Goal of the exercise
For each line below, check for "group"; give only the total of lines where it occurs.

Data items
Segment Open
{"formula": "Ba2 Se2 Te1", "sg": "I4/mmm", "xc": "r2SCAN+rVV10", "distance to the convex hull [meV per atom]": 30, "crystal binding energy relative to isolated atoms [eV/atom]": 4.36, "ρ [g cm⁻³]": 5.46, "E_form (SOC) [eV/atom]": -1.884}
{"formula": "Ni3Sb(PO4)4", "sg": "Pm", "xc": "HSE", "calculated electronic band gap [eV]": 0.27}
Calculated properties

Q: What does the Boltzmann equation for a metal (on r²SCAN's electron-phonon coupling, with PBEsol's spin-orbit correction) give for Hf4ZrC4 (I4/m)?
A: The conduction-electron mean free path at room temperature calculated with r2SCAN plus any correction for spin-orbit interaction is 10.7 nm, the electron-phonon resistivity ρ_e-ph at room temperature is 24.29 μΩ-cm, the 300 K resistivity of 8-nm-wide square nanowires from r2SCAN, corrected for spin-orbit interaction where applicable is 42.1 μΩ-cm, the τ_Drude (300 K, r2SCAN, SOC-corrected where applicable) is 18.2 fs, the resistivity anisotropy ρ_max/ρ_min (r2SCAN, with any spin-orbit correction) is 1.01 and the ρ_ph(300 K) along the best-conducting direction (r2SCAN, SOC-corrected where applicable) is 24.19 μΩ-cm.

Task: estimate the phonons alone in r²SCAN, at 300 K result for Y3Ni2Ga7 (Cmmm, orthorhombic).
Answer: conduction-electron mean free path at room temperature calculated with r2SCAN plus any correction for spin-orbit interaction 5.3 nm and electron-phonon resistivity ρ_e-ph at room temperature 32.04 μΩ-cm

Q: What does phonons alone in r²SCAN, at 300 K give for ZrTiSi2 (Pmn2_1, orthorhombic)?
A: The conduction-electron mean free path at room temperature calculated with r2SCAN plus any correction for spin-orbit interaction is 15.3 nm and the ρ_ph(300 K) from r2SCAN with any SOC correction is 22.42 μΩ-cm.

Task: estimate the phonons alone in r²SCAN, at 300 K result for DyGa3 (R-3m).
Answer: conduction-electron mean free path at room temperature calculated with r2SCAN plus any correction for spin-orbit interaction 8.5 nm and ρ_ph(300 K) from r2SCAN with any SOC correction 31.67 μΩ-cm

Task: estimate the phonons alone in r²SCAN, at 300 K result for YCoSi2 (Cmcm, orthorhombic).
Answer: conduction-electron mean free path at room temperature calculated with r2SCAN plus any correction for spin-orbit interaction 5.4 nm and electron-phonon resistivity ρ_e-ph at room temperature 24.40 μΩ-cm

Q: What does phonons alone in r²SCAN, at 300 K give for gamma-MoC (P-6m2)?
A: The conduction-electron mean free path at room temperature calculated with r2SCAN plus any correction for spin-orbit interaction is 22.5 nm and the ρ_ph(300 K) from r2SCAN with any SOC correction is 8.44 μΩ-cm.

Q: What does the Boltzmann equation for a metal (on r²SCAN's electron-phonon coupling, with PBEsol's spin-orbit correction) give for HfTe (P4/nmm, tetragonal)?
A: The conduction-electron mean free path at room temperature calculated with r2SCAN plus any correction for spin-orbit interaction is 4.4 nm, the ρ_ph(300 K) from r2SCAN with any SOC correction is 117.06 μΩ-cm, the 300 K resistivity of 8-nm-wide square nanowires from r2SCAN, corrected for spin-orbit interaction where applicable is 132.8 μΩ-cm, the τ_Drude (300 K, r2SCAN, SOC-corrected where applicable) is 10.4 fs, the resistivity anisotropy ρ_max/ρ_min is 1.55 and the ρ_el-ph (T = 300 K, lowest-resistivity direction) is 103.23 μΩ-cm.

Q: What does the Boltzmann equation for a metal (on r²SCAN's electron-phonon coupling, with PBEsol's spin-orbit correction) give for 1T-platinum ditelluride?
A: The conduction-electron mean free path at room temperature calculated with r2SCAN plus any correction for spin-orbit interaction is 7.2 nm, the ρ_ph(300 K) from r2SCAN with any SOC correction is 38.03 μΩ-cm, the 300 K resistivity of 8-nm-wide square nanowires from r2SCAN, corrected for spin-orbit interaction where applicable is 64.5 μΩ-cm, the Drude scattering time τ at room temperature is 11.2 fs, the resistivity anisotropy ρ_max/ρ_min (r2SCAN, with any spin-orbit correction) is 1.01 and the ρ_ph(300 K) along the best-conducting direction (r2SCAN, SOC-corrected where applicable) is 37.67 μΩ-cm.

Task: estimate the phonons alone in r²SCAN, at 300 K result for SrLa4Ni6In11 (Cmmm, orthorhombic).
Answer: conduction-electron mean free path at room temperature calculated with r2SCAN plus any correction for spin-orbit interaction 7.6 nm and ρ_ph(300 K) from r2SCAN with any SOC correction 50.02 μΩ-cm

Task: estimate the phonons alone in r²SCAN, at 300 K result for La2YO3 (P-3m1, trigonal).
Answer: conduction-electron mean free path at room temperature calculated with r2SCAN plus any correction for spin-orbit interaction 2.8 nm and electron-phonon resistivity ρ_e-ph at room temperature 49.66 μΩ-cm

Q: What does the Boltzmann equation for a metal (on r²SCAN's electron-phonon coupling, with PBEsol's spin-orbit correction) give for ScHf2N3 (P-3m1)?
A: The conduction-electron mean free path at room temperature calculated with r2SCAN plus any correction for spin-orbit interaction is 6.7 nm, the ρ_ph(300 K) from r2SCAN with any SOC correction is 15.08 μΩ-cm, the 300 K resistivity of 8-nm-wide square nanowires from r2SCAN, corrected for spin-orbit interaction where applicable is 24.9 μΩ-cm, the τ_Drude (300 K, r2SCAN, SOC-corrected where applicable) is 6.5 fs, the resistivity anisotropy ρ_max/ρ_min is 1.14 and the ρ_el-ph (T = 300 K, lowest-resistivity direction) is 14.47 μΩ-cm.

Task: estimate the phonons alone in r²SCAN, at 300 K result for MgIn5S8 (F-43m, cubic).
Answer: conduction-electron mean free path at room temperature calculated with r2SCAN plus any correction for spin-orbit interaction 4.2 nm and electron-phonon resistivity ρ_e-ph at room temperature 97.12 μΩ-cm

Q: What does phonons alone in r²SCAN, at 300 K give for Y4GeS3 (R-3m, rhombohedral)?
A: The conduction-electron mean free path at room temperature calculated with r2SCAN plus any correction for spin-orbit interaction is 7.8 nm and the ρ_ph(300 K) from r2SCAN with any SOC correction is 41.23 μΩ-cm.

Q: What does phonons alone in r²SCAN, at 300 K give for Sm4Ni3Rh (Pmm2, orthorhombic)?
A: The conduction-electron mean free path at room temperature calculated with r2SCAN plus any correction for spin-orbit interaction is 4.2 nm and the ρ_ph(300 K) from r2SCAN with any SOC correction is 35.05 μΩ-cm.

Q: What does the Boltzmann equation for a metal (on r²SCAN's electron-phonon coupling, with PBEsol's spin-orbit correction) give for IrGe (Pnma, orthorhombic)?
A: The conduction-electron mean free path at room temperature calculated with r2SCAN plus any correction for spin-orbit interaction is 3.1 nm, the ρ_ph(300 K) from r2SCAN with any SOC correction is 41.04 μΩ-cm, the 300 K resistivity of 8-nm-wide square nanowires from r2SCAN, corrected for spin-orbit interaction where applicable is 31.2 μΩ-cm, the τ_Drude (300 K, r2SCAN, SOC-corrected where applicable) is 5.4 fs, the resistivity anisotropy ρ_max/ρ_min is 3.37 and the ρ_el-ph (T = 300 K, lowest-resistivity direction) is 24.88 μΩ-cm.

Q: What does the Boltzmann equation for a metal (on r²SCAN's electron-phonon coupling, with PBEsol's spin-orbit correction) give for ThPd5Ag2 (I4/mmm)?
A: The conduction-electron mean free path at room temperature calculated with r2SCAN plus any correction for spin-orbit interaction is 34.1 nm, the ρ_ph(300 K) from r2SCAN with any SOC correction is 16.00 μΩ-cm, the 300 K resistivity of 8-nm-wide square nanowires from r2SCAN, corrected for spin-orbit interaction where applicable is 28.3 μΩ-cm, the Drude scattering time τ at room temperature is 38.6 fs, the resistivity anisotropy ρ_max/ρ_min (r2SCAN, with any spin-orbit correction) is 2.39 and the ρ_ph(300 K) along the best-conducting direction (r2SCAN, SOC-corrected where applicable) is 9.79 μΩ-cm.

Q: What does phonons alone in r²SCAN, at 300 K give for BaPdGe (P213)?
A: The conduction-electron mean free path at room temperature calculated with r2SCAN plus any correction for spin-orbit interaction is 10.5 nm and the ρ_ph(300 K) from r2SCAN with any SOC correction is 48.67 μΩ-cm.

Task: estimate the the Boltzmann equation for a metal (on r²SCAN's electron-phonon coupling, with PBEsol's spin-orbit correction) result for Sn4SbTe7 (P-3m1, trigonal).
Answer: conduction-electron mean free path at room temperature calculated with r2SCAN plus any correction for spin-orbit interaction 2.4 nm, electron-phonon resistivity ρ_e-ph at room temperature 166.37 μΩ-cm, 300 K resistivity of 8-nm-wide square nanowires from r2SCAN, corrected for spin-orbit interaction where applicable 142.0 μΩ-cm, τ_Drude (300 K, r2SCAN, SOC-corrected where applicable) 5.9 fs, resistivity anisotropy ρ_max/ρ_min (r2SCAN, with any spin-orbit correction) 2.83 and ρ_ph(300 K) along the best-conducting direction (r2SCAN, SOC-corrected where applicable) 130.53 μΩ-cm

Task: estimate the phonons alone in r²SCAN, at 300 K result for LaCuSi (P63/mmc).
Answer: conduction-electron mean free path at room temperature calculated with r2SCAN plus any correction for spin-orbit interaction 9.2 nm and electron-phonon resistivity ρ_e-ph at room temperature 49.10 μΩ-cm

Task: estimate the phonons alone in r²SCAN, at 300 K result for ZrCuCd2 (I4/mmm, tetragonal).
Answer: conduction-electron mean free path at room temperature calculated with r2SCAN plus any correction for spin-orbit interaction 7.6 nm and electron-phonon resistivity ρ_e-ph at room temperature 23.71 μΩ-cm

Task: estimate the the Boltzmann equation for a metal (on r²SCAN's electron-phonon coupling, with PBEsol's spin-orbit correction) result for LuPdGa2 (Cmcm).
Answer: conduction-electron mean free path at room temperature calculated with r2SCAN plus any correction for spin-orbit interaction 8.1 nm, ρ_ph(300 K) from r2SCAN with any SOC correction 20.46 μΩ-cm, 300 K resistivity of 8-nm-wide square nanowires from r2SCAN, corrected for spin-orbit interaction where applicable 34.2 μΩ-cm, Drude scattering time τ at room temperature 11.0 fs, resistivity anisotropy ρ_max/ρ_min (r2SCAN, with any spin-orbit correction) 1.16 and ρ_ph(300 K) along the best-conducting direction (r2SCAN, SOC-corrected where applicable) 19.05 μΩ-cm

Q: What does phonons alone in r²SCAN, at 300 K give for C40 NbSi2 (P6222)?
A: The conduction-electron mean free path at room temperature calculated with r2SCAN plus any correction for spin-orbit interaction is 8.1 nm and the ρ_ph(300 K) from r2SCAN with any SOC correction is 30.87 μΩ-cm.

Task: estimate the the Boltzmann equation for a metal (on r²SCAN's electron-phonon coupling, with PBEsol's spin-orbit correction) result for Hf4ZnC2N (R-3m, rhombohedral).
Answer: conduction-electron mean free path at room temperature calculated with r2SCAN plus any correction for spin-orbit interaction 9.2 nm, electron-phonon resistivity ρ_e-ph at room temperature 30.99 μΩ-cm, 300 K resistivity of 8-nm-wide square nanowires from r2SCAN, corrected for spin-orbit interaction where applicable 54.1 μΩ-cm, τ_Drude (300 K, r2SCAN, SOC-corrected where applicable) 16.7 fs, resistivity anisotropy ρ_max/ρ_min (r2SCAN, with any spin-orbit correction) 1.62 and ρ_ph(300 K) along the best-conducting direction (r2SCAN, SOC-corrected where applicable) 27.06 μΩ-cm

Q: What does phonons alone in r²SCAN, at 300 K give for Ba5LaO6 (C2/m)?
A: The conduction-electron mean free path at room temperature calculated with r2SCAN plus any correction for spin-orbit interaction is 8.2 nm and the ρ_ph(300 K) from r2SCAN with any SOC correction is 47.79 μΩ-cm.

Calculated properties

At the r2SCAN+rVV10 level, CuAgBi (space group P63/mmc, no. 194) shows a net magnetization of 0.0 μB/atom.
According to PBEsol, the (111) surface of zinc blende manganese mononitride (space group F-43m, no. 216) (spin polarization neglected) has a specific surface energy of 1.5 J/m2.
According to r²SCAN, YW4B (space group Cmcm) has a net magnetization of 0.0 μB/atom.
According to r²SCAN, Mg2ScN2H (space group P-3m1) has a shear modulus G of 63 GPa and an E of 157 GPa.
Segment Closed
Answer to this exercise
4